Of the lines listed below, return exactly those that run from the line containing "precursor 1.06 eV |" through the line containing "fragments) -2.74 eV |", both included.
+++ MATERIAL TO PROCESS +++
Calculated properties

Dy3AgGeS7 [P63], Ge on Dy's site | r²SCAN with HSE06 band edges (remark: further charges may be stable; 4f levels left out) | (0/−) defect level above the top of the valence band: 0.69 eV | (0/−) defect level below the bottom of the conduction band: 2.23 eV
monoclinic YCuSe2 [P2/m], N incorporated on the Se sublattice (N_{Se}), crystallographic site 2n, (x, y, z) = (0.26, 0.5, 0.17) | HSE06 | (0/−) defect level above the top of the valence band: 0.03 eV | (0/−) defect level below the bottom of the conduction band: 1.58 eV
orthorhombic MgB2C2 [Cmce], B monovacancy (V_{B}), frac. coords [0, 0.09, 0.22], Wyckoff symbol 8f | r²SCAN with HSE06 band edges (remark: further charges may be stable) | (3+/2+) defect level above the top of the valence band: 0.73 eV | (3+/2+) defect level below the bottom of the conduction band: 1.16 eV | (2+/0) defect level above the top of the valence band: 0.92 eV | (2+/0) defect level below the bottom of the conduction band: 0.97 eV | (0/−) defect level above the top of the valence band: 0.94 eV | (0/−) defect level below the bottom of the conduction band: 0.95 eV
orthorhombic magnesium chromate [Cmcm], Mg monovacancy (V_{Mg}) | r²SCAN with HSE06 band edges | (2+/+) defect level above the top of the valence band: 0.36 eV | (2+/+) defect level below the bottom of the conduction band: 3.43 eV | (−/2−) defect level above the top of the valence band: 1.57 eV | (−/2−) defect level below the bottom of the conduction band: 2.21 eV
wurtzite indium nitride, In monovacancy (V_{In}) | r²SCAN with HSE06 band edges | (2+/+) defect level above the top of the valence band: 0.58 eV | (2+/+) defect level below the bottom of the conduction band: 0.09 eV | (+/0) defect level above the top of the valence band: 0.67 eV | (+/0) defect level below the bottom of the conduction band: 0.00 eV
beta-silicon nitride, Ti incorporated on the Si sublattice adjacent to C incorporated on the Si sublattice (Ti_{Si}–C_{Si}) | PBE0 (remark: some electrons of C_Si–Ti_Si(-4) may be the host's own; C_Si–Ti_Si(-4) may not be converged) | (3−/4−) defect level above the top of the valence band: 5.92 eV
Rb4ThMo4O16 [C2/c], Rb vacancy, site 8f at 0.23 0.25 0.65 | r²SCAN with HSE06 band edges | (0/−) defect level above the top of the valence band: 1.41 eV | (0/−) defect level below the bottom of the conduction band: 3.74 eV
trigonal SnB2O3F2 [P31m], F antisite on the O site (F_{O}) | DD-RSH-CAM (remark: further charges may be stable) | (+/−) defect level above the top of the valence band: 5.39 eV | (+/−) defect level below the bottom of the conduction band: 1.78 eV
+++
+++ MATERIAL TO PROCESS +++
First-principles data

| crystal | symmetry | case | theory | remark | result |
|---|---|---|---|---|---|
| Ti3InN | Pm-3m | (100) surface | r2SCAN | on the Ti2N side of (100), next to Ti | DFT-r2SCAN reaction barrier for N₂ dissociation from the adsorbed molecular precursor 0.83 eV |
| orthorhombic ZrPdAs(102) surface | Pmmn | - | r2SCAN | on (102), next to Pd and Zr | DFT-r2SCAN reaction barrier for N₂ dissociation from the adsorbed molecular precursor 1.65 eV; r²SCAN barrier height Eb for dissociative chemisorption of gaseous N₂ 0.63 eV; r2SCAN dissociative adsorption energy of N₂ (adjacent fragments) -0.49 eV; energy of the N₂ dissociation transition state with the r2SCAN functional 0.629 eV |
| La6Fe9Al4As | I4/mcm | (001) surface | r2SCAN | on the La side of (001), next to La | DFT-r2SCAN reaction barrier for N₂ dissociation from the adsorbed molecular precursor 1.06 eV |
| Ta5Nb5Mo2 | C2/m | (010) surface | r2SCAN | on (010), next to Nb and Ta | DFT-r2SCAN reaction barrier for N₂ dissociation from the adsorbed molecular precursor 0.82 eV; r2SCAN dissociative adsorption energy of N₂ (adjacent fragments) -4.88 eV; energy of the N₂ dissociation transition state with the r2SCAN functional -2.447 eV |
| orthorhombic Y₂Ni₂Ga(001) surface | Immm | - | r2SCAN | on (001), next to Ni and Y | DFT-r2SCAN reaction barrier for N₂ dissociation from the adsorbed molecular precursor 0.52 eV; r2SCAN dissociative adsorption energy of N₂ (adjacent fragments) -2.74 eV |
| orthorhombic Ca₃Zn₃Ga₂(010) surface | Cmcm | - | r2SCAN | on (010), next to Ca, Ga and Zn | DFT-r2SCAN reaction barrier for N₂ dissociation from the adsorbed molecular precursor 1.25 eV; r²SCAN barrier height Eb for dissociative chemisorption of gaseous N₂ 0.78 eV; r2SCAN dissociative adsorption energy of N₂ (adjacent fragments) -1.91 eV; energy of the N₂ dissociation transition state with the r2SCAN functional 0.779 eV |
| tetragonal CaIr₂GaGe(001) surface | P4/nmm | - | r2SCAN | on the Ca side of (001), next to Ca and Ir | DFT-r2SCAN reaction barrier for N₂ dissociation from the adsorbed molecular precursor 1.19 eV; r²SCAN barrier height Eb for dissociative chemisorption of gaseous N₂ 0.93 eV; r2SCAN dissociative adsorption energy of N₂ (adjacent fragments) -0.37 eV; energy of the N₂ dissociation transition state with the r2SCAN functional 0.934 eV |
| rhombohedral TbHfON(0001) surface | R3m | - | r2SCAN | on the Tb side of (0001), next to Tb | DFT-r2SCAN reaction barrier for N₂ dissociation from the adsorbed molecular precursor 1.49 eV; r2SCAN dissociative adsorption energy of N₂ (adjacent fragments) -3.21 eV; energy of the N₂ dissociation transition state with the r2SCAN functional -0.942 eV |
+++
+++ MATERIAL TO PROCESS +++
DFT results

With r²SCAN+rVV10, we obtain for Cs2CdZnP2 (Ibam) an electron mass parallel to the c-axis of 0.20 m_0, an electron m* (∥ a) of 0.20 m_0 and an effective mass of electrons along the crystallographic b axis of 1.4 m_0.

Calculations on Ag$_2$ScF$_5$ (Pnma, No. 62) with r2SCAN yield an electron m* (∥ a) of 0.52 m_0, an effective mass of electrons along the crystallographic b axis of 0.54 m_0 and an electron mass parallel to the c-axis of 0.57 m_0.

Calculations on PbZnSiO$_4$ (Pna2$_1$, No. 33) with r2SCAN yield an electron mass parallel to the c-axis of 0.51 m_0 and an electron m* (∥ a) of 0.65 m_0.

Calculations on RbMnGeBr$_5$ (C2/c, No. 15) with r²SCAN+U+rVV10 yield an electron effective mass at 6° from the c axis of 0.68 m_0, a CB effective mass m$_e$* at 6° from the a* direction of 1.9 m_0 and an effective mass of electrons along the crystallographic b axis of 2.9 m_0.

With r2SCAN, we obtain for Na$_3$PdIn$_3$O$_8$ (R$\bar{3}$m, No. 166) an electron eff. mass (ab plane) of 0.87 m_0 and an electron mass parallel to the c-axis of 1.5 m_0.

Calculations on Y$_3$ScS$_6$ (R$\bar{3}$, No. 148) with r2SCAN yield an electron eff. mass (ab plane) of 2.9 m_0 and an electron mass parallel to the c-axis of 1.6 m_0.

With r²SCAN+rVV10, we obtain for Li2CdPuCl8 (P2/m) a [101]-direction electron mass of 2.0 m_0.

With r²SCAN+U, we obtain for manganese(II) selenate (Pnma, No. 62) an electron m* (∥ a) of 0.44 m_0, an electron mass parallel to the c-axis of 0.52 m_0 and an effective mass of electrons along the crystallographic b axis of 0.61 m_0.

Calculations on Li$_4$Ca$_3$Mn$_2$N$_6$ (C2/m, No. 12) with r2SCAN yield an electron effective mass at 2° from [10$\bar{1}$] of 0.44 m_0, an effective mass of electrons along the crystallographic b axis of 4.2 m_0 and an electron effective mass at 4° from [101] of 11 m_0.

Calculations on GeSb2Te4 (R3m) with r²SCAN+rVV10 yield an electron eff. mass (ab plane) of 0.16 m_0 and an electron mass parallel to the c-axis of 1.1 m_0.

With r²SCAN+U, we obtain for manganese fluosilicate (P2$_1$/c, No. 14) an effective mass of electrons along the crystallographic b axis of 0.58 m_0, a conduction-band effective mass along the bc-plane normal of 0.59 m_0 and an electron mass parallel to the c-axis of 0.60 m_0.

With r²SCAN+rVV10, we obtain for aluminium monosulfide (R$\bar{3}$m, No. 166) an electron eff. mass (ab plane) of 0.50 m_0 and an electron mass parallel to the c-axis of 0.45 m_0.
+++
§ **REPLY TO THE TASK**:
| La6Fe9Al4As | I4/mcm | (001) surface | r2SCAN | on the La side of (001), next to La | DFT-r2SCAN reaction barrier for N₂ dissociation from the adsorbed molecular precursor 1.06 eV |
| Ta5Nb5Mo2 | C2/m | (010) surface | r2SCAN | on (010), next to Nb and Ta | DFT-r2SCAN reaction barrier for N₂ dissociation from the adsorbed molecular precursor 0.82 eV; r2SCAN dissociative adsorption energy of N₂ (adjacent fragments) -4.88 eV; energy of the N₂ dissociation transition state with the r2SCAN functional -2.447 eV |
| orthorhombic Y₂Ni₂Ga(001) surface | Immm | - | r2SCAN | on (001), next to Ni and Y | DFT-r2SCAN reaction barrier for N₂ dissociation from the adsorbed molecular precursor 0.52 eV; r2SCAN dissociative adsorption energy of N₂ (adjacent fragments) -2.74 eV |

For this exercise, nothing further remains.